§ TASK DESCRIPTION
Look through the entries below and report every line that has "transverse".

§ INPUT RECORDS
━━━━

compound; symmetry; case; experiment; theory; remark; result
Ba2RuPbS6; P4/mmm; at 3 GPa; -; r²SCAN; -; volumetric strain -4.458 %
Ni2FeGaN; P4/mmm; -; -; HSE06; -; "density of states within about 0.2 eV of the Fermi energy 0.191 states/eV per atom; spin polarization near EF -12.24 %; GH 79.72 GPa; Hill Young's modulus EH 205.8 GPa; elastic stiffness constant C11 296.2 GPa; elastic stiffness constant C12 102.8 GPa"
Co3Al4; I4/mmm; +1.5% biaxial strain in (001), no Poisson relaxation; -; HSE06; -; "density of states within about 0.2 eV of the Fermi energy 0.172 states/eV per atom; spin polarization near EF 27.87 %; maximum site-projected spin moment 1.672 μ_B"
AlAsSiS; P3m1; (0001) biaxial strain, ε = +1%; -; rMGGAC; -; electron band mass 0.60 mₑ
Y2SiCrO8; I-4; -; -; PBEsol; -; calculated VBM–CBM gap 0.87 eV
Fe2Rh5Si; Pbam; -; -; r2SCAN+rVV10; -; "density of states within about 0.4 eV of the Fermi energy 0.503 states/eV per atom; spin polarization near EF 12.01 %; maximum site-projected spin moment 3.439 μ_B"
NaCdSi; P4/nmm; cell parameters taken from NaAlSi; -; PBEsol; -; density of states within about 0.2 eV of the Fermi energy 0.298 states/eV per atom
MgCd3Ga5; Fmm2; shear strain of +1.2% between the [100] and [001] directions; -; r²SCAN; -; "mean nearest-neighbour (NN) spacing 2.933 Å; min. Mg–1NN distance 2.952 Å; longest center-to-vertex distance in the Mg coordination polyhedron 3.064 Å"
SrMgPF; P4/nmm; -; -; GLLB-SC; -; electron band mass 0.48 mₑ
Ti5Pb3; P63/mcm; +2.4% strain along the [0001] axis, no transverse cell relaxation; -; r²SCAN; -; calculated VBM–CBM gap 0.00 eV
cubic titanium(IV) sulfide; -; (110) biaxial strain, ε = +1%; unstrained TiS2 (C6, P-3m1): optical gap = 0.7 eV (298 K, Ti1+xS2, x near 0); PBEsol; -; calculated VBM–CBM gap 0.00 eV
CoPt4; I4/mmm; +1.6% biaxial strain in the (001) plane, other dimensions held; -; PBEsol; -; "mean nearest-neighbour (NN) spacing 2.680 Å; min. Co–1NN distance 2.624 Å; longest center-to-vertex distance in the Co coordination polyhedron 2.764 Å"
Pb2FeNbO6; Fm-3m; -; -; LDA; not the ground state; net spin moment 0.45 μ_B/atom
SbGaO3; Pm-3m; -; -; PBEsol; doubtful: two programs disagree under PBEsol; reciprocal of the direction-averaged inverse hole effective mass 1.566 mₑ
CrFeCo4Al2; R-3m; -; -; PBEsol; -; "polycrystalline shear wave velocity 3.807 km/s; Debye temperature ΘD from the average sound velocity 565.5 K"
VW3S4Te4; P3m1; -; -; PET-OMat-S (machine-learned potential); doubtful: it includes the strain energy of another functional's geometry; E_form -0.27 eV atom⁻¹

━━━━

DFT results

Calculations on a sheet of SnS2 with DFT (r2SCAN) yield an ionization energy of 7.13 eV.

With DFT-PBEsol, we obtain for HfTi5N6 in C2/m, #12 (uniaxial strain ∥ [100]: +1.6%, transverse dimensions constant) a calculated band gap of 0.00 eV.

━━━━

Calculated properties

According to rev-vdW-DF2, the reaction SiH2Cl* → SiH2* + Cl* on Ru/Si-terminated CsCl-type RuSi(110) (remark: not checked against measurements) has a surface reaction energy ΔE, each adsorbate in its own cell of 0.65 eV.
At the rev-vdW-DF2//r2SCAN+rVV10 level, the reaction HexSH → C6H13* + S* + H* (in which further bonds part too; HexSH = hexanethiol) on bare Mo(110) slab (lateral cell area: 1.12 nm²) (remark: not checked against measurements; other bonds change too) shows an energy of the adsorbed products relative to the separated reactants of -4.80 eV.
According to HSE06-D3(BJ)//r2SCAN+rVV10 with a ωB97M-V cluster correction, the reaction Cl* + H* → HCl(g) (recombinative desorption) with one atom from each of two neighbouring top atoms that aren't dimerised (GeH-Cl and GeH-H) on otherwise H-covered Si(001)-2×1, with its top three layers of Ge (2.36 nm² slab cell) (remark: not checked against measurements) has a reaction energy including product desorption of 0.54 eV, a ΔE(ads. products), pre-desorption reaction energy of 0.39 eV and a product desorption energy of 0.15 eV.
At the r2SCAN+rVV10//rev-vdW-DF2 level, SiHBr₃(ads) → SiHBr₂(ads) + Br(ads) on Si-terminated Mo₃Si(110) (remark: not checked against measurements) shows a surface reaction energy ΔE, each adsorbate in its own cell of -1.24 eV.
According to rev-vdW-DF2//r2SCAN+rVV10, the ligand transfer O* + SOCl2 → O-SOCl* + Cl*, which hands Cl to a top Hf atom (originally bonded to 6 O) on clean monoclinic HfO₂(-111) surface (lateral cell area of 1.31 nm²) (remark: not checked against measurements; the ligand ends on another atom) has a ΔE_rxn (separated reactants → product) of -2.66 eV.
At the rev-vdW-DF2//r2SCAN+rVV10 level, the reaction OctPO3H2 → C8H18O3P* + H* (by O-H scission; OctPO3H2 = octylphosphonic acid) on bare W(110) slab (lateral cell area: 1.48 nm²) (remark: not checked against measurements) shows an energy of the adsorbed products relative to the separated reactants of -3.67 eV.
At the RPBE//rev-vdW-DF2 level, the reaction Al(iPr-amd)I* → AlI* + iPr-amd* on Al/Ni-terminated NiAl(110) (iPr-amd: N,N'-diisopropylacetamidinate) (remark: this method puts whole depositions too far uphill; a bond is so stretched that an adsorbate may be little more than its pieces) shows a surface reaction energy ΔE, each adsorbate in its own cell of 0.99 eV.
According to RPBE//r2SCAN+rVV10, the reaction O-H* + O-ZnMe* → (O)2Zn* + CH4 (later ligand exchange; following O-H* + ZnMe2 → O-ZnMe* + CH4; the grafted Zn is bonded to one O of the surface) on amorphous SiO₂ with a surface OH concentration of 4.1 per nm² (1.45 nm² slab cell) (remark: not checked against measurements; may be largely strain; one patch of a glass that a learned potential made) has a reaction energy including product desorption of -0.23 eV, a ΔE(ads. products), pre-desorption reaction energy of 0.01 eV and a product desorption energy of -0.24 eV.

━━━━

§ RESPONSE FOR THIS EXERCISE
Ti5Pb3; P63/mcm; +2.4% strain along the [0001] axis, no transverse cell relaxation; -; r²SCAN; -; calculated VBM–CBM gap 0.00 eV
With DFT-PBEsol, we obtain for HfTi5N6 in C2/m, #12 (uniaxial strain ∥ [100]: +1.6%, transverse dimensions constant) a calculated band gap of 0.00 eV.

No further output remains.